Could you copy every line of the data that contains "thick"?

** Input material follows **

First-principles data

[DFT (r2SCAN)] HgGa2SiAs4 [I-4]: V/N = 23.4 Å³/atom
[DFT (r2SCAN)] Li3UO3N [C2/m]: V/N = 11.2 Å³/atom
[DFT (r2SCAN)] Sc5S4Cl2 [R-3m]: V/N = 19.4 Å³/atom
[hybrid DFT (HSE06)] Ta2Au3Cu3Se8 [R3m, #160]: V/N = 30.6 Å³/atom
[DFT (r2SCAN)] CoGdO3 [R-3c, #167]: V/N = 10.4 Å³/atom
[DFT (PBEsol)] Cu5LiCs2Se6 [P4_2/nnm, #134]: V/N = 22.4 Å³/atom
[DFT (r2SCAN)] dimagnesium carbide [P4_2/mnm, #136]: V/N = 15.0 Å³/atom
[DFT (r2SCAN)] CrMgKO4F [Pna2_1, #33]: V/N = 15.4 Å³/atom
[DFT (r2SCAN)] Ni4La5C4 [I-4m2, #119]: V/N = 19.5 Å³/atom
[DFT (r2SCAN)] AuBaF [P4/nmm, #129]: V/N = 24.5 Å³/atom
[r2SCAN+rVV10] BPH4 [P3_1, #144]: V/N = 11.4 Å³/atom
[DFT (PBEsol)] Fe4ThSb12 [Im-3, #204]: V/N = 21.6 Å³/atom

Calculated properties

Crystal & Space group & Theory & Mean atomic volume [Å³/atom] \\
\hline
PdGaAl & F-43m & r²SCAN & 17 \\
B-tantalum(V) oxide in #15, (001)-oriented surface, 13.4 Å thick film by DFT (PBEsol) => surface energy per unit area 1.69 J/m^2
Ru2Cu3Al5 in #12, (110)-oriented surface, 11.9 Å thick film by DFT (r2SCAN) (remark: doubtful: it includes the strain energy of another functional's geometry) => surface energy per unit area 1.89 J/m^2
Compound & Case & Functional & Remark & Result \\
\hline
aqueous Si–N cleavage of the Si(OH)3-N(SiH3)2 cluster model of SiN_x with water as the reactant and NH3 as the promoter & 3 extra explicit H2O, [etchant] = 1 M, associative pathway & LC-ωPBE-D3(BJ)/SMD//B3LYP-D4 & this method missed its lab check & Gibbs energy of the reactant complex relative to the separated reactants (25 °C) 8.5 kJ/mol; Gibbs energy of the first transition state relative to the separated reactants (Si-O forms and H transfer, 25 °C) 55.5 kJ/mol; Gibbs energy of the intermediate relative to the separated reactants (adduct, 25 °C) 45.6 kJ/mol; Gibbs energy of the second transition state relative to the separated reactants (Si-N breaks and H transfer, 25 °C) 71.1 kJ/mol; Gibbs energy of the product complex relative to the separated reactants (25 °C) -3.4 kJ/mol \\
2H-MoS2 (space group P63/mmc) with As replacing 1% of the S atoms (3.7×10²⁰ cm⁻³) & layered bulk, neutral dopants in a periodic supercell, undoped r2SCAN+rVV10 lattice parameters, without SOC & TASK on r2SCAN+rVV10 geometries & not checked against measurements & shift of the valence band edge on doping (aligned at the host's cores) 0.043 eV; spectral weight kept by the valence band edge 98 %; share of the valence band edge on As 1.1 %; shift of the conduction band edge on doping (aligned at the host's cores) 0.008 eV; spectral weight kept by the conduction band edge 98 %; share of the conduction band edge on As 0.1 % \\
In-Zn-O in the amorphous phase (In:Zn at. ratio 1:2) & In atom (bonded to 6 O at 2.14 to 2.27 Å) (the higher in coupling of 2 such), no defects, quench #2 & HSE06 on r2SCAN geometries & such values missed their lab check, which had only other elements; a learned potential made the glass & quadrupole coupling C_Q of ¹¹⁵In 113 MHz \\
amorphous In2O3 & In atom (bonded to 6 O at 2.11 to 2.31 Å) (the highest in coupling of 3 such), no defects, quench #3 & r2SCAN with semicore states & such values missed their lab check, which had only other elements; a learned potential made the glass & quadrupole coupling C_Q of ¹¹⁵In 214 MHz \\
reaction Ru(acac)2(CO)2(g) + 1/3 Si3H8(g) → RuSi(s) + 2 CH3CHO(g) + 2 C2H4(g) + 4 CO(g) + 1/3 H2(g) & acac: acetylacetonate & ωB97M-V with measured sublimation enthalpies and rev-vdW-DF2's formation energy of the solid & this method missed its lab check & reaction enthalpy at 298 K 2.68 eV \\
(0001) surface of AlN with three quarters of the outermost aluminum atoms bonded to OH and the remainder to H2O & band of the bend of OH bonded to Al (mixed with the torsion of OH2 bonded to Al; the higher in wavenumber of 2 such; 5 modes per cell), 1.0 nm² surface cell & rev-vdW-DF2 & the slab has an unscreened polarization field & harmonic wavenumber (intensity-weighted mean) 916 cm-1 \\
bare hexagonal La2O3(0001) & reaction La* + 3 Hhfac(g) → La vacancy holding 3 H + La(hfac)3(g) at a top La atom (originally bonded to 6 O), 1.20 nm² cell & r2SCAN+rVV10 & this method missed its lab check on which materials etch & overall reaction energy per atom removed -2.34 eV \\
bare TiN(100) & reaction RuCp2 → C10H9Ru* + H* (by C-H scission, on the surface's metal atoms; RuCp2 = bis(cyclopentadienyl)ruthenium) at a full inhibitor layer of butanal (bound by butanal → C4H7O* + ½ H2; 5.6 per nm²), 1.78 nm² cell & r2SCAN+rVV10 & not checked against measurements; from a constrained structure, not a true saddle & transition-state energy (relative to the separated reactants) 5.11 eV; activation barrier (from the adsorbed state) 5.74 eV; shift of the transition-state energy by the inhibitor (inhibited less uninhibited surface, each at its best site) 4.37 eV \\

** End of Input material **

▶ Answer to the problem:
B-tantalum(V) oxide in #15, (001)-oriented surface, 13.4 Å thick film by DFT (PBEsol) => surface energy per unit area 1.69 J/m^2
Ru2Cu3Al5 in #12, (110)-oriented surface, 11.9 Å thick film by DFT (r2SCAN) (remark: doubtful: it includes the strain energy of another functional's geometry) => surface energy per unit area 1.89 J/m^2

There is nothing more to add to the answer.